# How to complete this task:
State how many lines in the listing below hold "index", with no other words.

# Supplied material:
{"formula": "Bi2Se2S", "sg": "#160", "xc": "r2SCAN and r2SCAN+rVV10", "max. EO coefficient r_ij [pm/V]": 3.97, "largest EO figure of merit n³r [pm/V]": 134, "maximum electro-optic figure of merit n³r/ε (ε along the field) [pm/V]": 9.70}
{"formula": "magnesium tin nitride", "sg": "#33", "xc": "DFT-r2SCAN", "max. EO coefficient r_ij [pm/V]": 2.06, "largest EO figure of merit n³r [pm/V]": 27.7, "maximum electro-optic figure of merit n³r/ε (ε along the field) [pm/V]": 2.66}
{"formula": "CuAu-I GaAlAs2", "xc": "DFT-r2SCAN", "max. EO coefficient r_ij [pm/V]": 1.91, "largest EO figure of merit n³r [pm/V]": 58.0, "maximum electro-optic figure of merit n³r/ε (ε along the field) [pm/V]": 4.94}
{"formula": "NaSiBO4", "sg": "#173", "xc": "DFT-r2SCAN", "max. EO coefficient r_ij [pm/V]": 0.37, "largest EO figure of merit n³r [pm/V]": 1.50, "maximum electro-optic figure of merit n³r/ε (ε along the field) [pm/V]": 0.23}
{"formula": "MgBeSn2As4", "sg": "I-4", "xc": "r2SCAN and r2SCAN+rVV10", "max. EO coefficient r_ij [pm/V]": 2.36, "largest EO figure of merit n³r [pm/V]": 85.8, "maximum electro-optic figure of merit n³r/ε (ε along the field) [pm/V]": 6.53}
{"formula": "Ag2MgSiTe4", "sg": "#121", "xc": "r2SCAN and r2SCAN+rVV10", "max. EO coefficient r_ij [pm/V]": 5.77, "largest EO figure of merit n³r [pm/V]": 130, "maximum electro-optic figure of merit n³r/ε (ε along the field) [pm/V]": 13.2}
{"formula": "Cu4TiTe4", "sg": "I-42m", "xc": "DFT-r2SCAN", "max. EO coefficient r_ij [pm/V]": 4.04, "largest EO figure of merit n³r [pm/V]": 164, "maximum electro-optic figure of merit n³r/ε (ε along the field) [pm/V]": 13.0}
{"formula": "TaMnFeGe", "sg": "F-43m", "xc": "DFT-r2SCAN", "max. EO coefficient r_ij [pm/V]": 0.16, "largest EO figure of merit n³r [pm/V]": 23.2, "maximum electro-optic figure of merit n³r/ε (ε along the field) [pm/V]": 0.38, "optical index n": 5.278}
{"formula": "zincite (zinc oxide)", "xc": "DFT-r2SCAN", "max. EO coefficient r_ij [pm/V]": 4.06, "largest EO figure of merit n³r [pm/V]": 37.7, "maximum electro-optic figure of merit n³r/ε (ε along the field) [pm/V]": 3.89}
{"formula": "gamma-calcium sulfate", "sg": "#181", "xc": "DFT-r2SCAN", "max. EO coefficient r_ij [pm/V]": 0.14, "largest EO figure of merit n³r [pm/V]": 0.50, "maximum electro-optic figure of merit n³r/ε (ε along the field) [pm/V]": 0.10}
{"formula": "La2Al2GeS8", "sg": "#36", "xc": "DFT-r2SCAN", "max. EO coefficient r_ij [pm/V]": 1.50, "largest EO figure of merit n³r [pm/V]": 20.6, "maximum electro-optic figure of merit n³r/ε (ε along the field) [pm/V]": 1.54}
{"formula": "Ti2NiRuSb2", "sg": "#122", "xc": "DFT-r2SCAN", "max. EO coefficient r_ij [pm/V]": 1.38, "largest EO figure of merit n³r [pm/V]": 121, "maximum electro-optic figure of merit n³r/ε (ε along the field) [pm/V]": 4.11}
{"formula": "Pb5Zr4TiO15", "sg": "Cm", "xc": "DFT-r2SCAN", "max. EO coefficient r_ij [pm/V]": 11.8, "largest EO figure of merit n³r [pm/V]": 148, "maximum electro-optic figure of merit n³r/ε (ε along the field) [pm/V]": 5.78}
{"formula": "Be4TeO7", "sg": "#216", "xc": "DFT-r2SCAN", "max. EO coefficient r_ij [pm/V]": 0.69, "largest EO figure of merit n³r [pm/V]": 3.85, "maximum electro-optic figure of merit n³r/ε (ε along the field) [pm/V]": 0.54, "optical index n": 1.77}
{"formula": "In2AlN3", "sg": "Cmc21", "xc": "DFT-r2SCAN", "max. EO coefficient r_ij [pm/V]": 2.01, "largest EO figure of merit n³r [pm/V]": 30.7, "maximum electro-optic figure of merit n³r/ε (ε along the field) [pm/V]": 2.54}
{"formula": "Al5As3S3", "sg": "#25", "xc": "DFT-r2SCAN", "max. EO coefficient r_ij [pm/V]": 1.28, "largest EO figure of merit n³r [pm/V]": 19.7, "maximum electro-optic figure of merit n³r/ε (ε along the field) [pm/V]": 2.15}
{"formula": "Cu2MoS4", "sg": "P-42m", "xc": "r2SCAN and r2SCAN+rVV10", "max. EO coefficient r_ij [pm/V]": 1.27, "largest EO figure of merit n³r [pm/V]": 18.7, "maximum electro-optic figure of merit n³r/ε (ε along the field) [pm/V]": 2.72}
{"formula": "Hf3SiO8", "sg": "#121", "xc": "DFT-r2SCAN", "max. EO coefficient r_ij [pm/V]": 1.94, "largest EO figure of merit n³r [pm/V]": 17.5, "maximum electro-optic figure of merit n³r/ε (ε along the field) [pm/V]": 0.89}
{"formula": "CdZnTe2", "sg": "P3m1", "xc": "r2SCAN and r2SCAN+rVV10", "max. EO coefficient r_ij [pm/V]": 5.74, "largest EO figure of merit n³r [pm/V]": 123, "maximum electro-optic figure of merit n³r/ε (ε along the field) [pm/V]": 11.7}
{"formula": "Pr3WO6(BO3)", "sg": "#173", "xc": "DFT-r2SCAN", "max. EO coefficient r_ij [pm/V]": 2.35, "largest EO figure of merit n³r [pm/V]": 20.2, "maximum electro-optic figure of merit n³r/ε (ε along the field) [pm/V]": 1.21}
{"formula": "Ga5O7(OH)", "sg": "#186", "xc": "DFT-r2SCAN", "max. EO coefficient r_ij [pm/V]": 0.73, "largest EO figure of merit n³r [pm/V]": 5.11, "maximum electro-optic figure of merit n³r/ε (ε along the field) [pm/V]": 0.41}
{"formula": "Ca4BiAsO", "sg": "#107", "xc": "DFT-r2SCAN", "max. EO coefficient r_ij [pm/V]": 1.58, "largest EO figure of merit n³r [pm/V]": 34.8, "maximum electro-optic figure of merit n³r/ε (ε along the field) [pm/V]": 2.36}
{"formula": "ZnIn2Se3S", "sg": "#1", "xc": "r2SCAN and r2SCAN+rVV10", "max. EO coefficient r_ij [pm/V]": 4.64, "largest EO figure of merit n³r [pm/V]": 79.1, "maximum electro-optic figure of merit n³r/ε (ε along the field) [pm/V]": 7.91}
{"formula": "ferroelectric sodium nitrite", "xc": "DFT-r2SCAN", "max. EO coefficient r_ij [pm/V]": 3.08, "largest EO figure of merit n³r [pm/V]": 11.5, "maximum electro-optic figure of merit n³r/ε (ε along the field) [pm/V]": 2.77}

# Written response:
2